Every line in the records below with the string "meta" needs to be copied out.

**DATA SUPPLIED:**
§ §

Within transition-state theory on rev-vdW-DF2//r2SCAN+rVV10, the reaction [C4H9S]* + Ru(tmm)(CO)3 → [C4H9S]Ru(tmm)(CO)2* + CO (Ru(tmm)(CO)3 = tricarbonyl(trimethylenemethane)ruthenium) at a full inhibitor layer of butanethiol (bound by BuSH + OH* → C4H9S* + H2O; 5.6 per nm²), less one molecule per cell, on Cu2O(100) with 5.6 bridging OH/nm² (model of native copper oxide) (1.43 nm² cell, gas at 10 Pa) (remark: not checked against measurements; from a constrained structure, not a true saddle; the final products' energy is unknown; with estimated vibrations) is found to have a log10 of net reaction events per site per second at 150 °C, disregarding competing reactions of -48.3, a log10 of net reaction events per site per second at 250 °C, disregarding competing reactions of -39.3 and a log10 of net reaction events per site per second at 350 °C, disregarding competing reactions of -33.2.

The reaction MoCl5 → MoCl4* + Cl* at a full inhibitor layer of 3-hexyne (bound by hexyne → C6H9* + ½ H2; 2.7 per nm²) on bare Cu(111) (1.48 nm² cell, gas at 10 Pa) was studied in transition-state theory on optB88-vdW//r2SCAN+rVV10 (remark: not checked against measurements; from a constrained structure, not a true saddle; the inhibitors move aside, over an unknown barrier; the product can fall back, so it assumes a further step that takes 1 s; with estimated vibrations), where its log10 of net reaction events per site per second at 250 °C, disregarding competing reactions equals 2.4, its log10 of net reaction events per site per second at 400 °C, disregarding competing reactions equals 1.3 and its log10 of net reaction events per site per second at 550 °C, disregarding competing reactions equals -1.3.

§ §

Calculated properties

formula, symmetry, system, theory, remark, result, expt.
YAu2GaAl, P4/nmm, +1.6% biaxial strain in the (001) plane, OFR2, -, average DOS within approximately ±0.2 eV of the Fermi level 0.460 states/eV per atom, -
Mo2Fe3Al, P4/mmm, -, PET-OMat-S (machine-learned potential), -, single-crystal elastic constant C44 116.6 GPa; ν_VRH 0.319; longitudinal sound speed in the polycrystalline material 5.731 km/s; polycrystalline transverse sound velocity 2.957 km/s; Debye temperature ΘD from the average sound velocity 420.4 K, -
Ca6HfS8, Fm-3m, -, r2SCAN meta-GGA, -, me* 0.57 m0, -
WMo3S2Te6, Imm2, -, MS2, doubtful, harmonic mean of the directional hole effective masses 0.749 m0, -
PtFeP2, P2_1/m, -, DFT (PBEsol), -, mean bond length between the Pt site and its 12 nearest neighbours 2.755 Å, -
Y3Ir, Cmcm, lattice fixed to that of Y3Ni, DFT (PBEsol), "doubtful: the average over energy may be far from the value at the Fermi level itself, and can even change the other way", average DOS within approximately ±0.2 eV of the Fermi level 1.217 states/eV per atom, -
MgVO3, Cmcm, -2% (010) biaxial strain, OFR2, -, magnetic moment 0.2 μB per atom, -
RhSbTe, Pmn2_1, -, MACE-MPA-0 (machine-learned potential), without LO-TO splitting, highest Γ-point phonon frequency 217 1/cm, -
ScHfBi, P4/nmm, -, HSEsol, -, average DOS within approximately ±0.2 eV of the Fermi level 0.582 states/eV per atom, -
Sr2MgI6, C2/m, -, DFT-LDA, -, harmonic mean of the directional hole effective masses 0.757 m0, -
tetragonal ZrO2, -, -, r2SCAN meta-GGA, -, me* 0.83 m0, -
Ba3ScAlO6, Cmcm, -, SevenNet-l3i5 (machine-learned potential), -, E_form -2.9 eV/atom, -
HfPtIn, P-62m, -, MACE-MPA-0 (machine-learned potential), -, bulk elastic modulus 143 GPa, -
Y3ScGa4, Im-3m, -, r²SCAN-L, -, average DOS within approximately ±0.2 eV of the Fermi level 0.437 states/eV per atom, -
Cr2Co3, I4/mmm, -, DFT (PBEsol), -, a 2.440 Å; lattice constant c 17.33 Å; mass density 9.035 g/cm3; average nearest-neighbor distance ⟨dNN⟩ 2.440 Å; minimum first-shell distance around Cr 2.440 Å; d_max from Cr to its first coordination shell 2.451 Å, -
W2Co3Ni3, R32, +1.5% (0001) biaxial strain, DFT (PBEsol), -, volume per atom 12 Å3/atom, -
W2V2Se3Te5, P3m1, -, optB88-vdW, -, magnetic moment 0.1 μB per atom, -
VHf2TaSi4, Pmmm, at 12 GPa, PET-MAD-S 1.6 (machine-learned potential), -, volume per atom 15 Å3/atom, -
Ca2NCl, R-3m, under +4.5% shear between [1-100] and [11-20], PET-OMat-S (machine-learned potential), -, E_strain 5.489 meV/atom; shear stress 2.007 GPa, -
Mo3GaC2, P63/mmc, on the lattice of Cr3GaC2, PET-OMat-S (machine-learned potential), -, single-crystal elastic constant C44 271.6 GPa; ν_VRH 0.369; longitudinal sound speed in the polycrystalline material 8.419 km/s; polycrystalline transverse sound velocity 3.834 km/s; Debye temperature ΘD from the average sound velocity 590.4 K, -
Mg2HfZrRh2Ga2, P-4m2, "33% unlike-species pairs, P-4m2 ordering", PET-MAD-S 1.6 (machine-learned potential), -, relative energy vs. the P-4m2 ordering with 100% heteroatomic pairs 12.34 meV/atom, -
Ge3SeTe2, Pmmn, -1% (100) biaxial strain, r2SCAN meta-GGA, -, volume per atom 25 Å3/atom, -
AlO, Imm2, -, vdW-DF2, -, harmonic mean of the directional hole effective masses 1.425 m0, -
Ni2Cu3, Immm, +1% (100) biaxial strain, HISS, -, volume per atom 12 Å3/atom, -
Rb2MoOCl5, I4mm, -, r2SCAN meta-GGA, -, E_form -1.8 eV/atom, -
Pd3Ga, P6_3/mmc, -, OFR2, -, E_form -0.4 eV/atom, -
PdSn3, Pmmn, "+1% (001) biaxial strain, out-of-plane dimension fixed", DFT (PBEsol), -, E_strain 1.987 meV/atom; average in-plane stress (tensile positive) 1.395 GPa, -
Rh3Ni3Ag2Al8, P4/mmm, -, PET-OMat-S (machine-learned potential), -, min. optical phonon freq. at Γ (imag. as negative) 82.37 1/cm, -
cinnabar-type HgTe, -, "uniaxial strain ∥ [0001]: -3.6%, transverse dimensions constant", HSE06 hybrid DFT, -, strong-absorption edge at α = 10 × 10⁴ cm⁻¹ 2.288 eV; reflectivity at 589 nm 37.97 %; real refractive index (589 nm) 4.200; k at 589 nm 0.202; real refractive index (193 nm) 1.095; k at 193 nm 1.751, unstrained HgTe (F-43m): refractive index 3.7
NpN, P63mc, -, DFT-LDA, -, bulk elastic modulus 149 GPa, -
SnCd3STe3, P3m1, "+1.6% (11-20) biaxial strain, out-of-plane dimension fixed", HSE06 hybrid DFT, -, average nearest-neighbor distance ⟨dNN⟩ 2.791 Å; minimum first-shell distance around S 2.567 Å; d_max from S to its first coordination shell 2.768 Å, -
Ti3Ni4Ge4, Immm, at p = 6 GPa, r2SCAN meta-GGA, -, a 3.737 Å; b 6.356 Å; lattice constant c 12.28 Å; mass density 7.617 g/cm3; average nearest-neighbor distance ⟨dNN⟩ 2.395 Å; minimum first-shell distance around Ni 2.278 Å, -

§ §

**RESPONSE TO THE EXERCISE:**
Ca6HfS8, Fm-3m, -, r2SCAN meta-GGA, -, me* 0.57 m0, -
tetragonal ZrO2, -, -, r2SCAN meta-GGA, -, me* 0.83 m0, -
Ge3SeTe2, Pmmn, -1% (100) biaxial strain, r2SCAN meta-GGA, -, volume per atom 25 Å3/atom, -
Rb2MoOCl5, I4mm, -, r2SCAN meta-GGA, -, E_form -1.8 eV/atom, -
Ti3Ni4Ge4, Immm, at p = 6 GPa, r2SCAN meta-GGA, -, a 3.737 Å; b 6.356 Å; lattice constant c 12.28 Å; mass density 7.617 g/cm3; average nearest-neighbor distance ⟨dNN⟩ 2.395 Å; minimum first-shell distance around Ni 2.278 Å, -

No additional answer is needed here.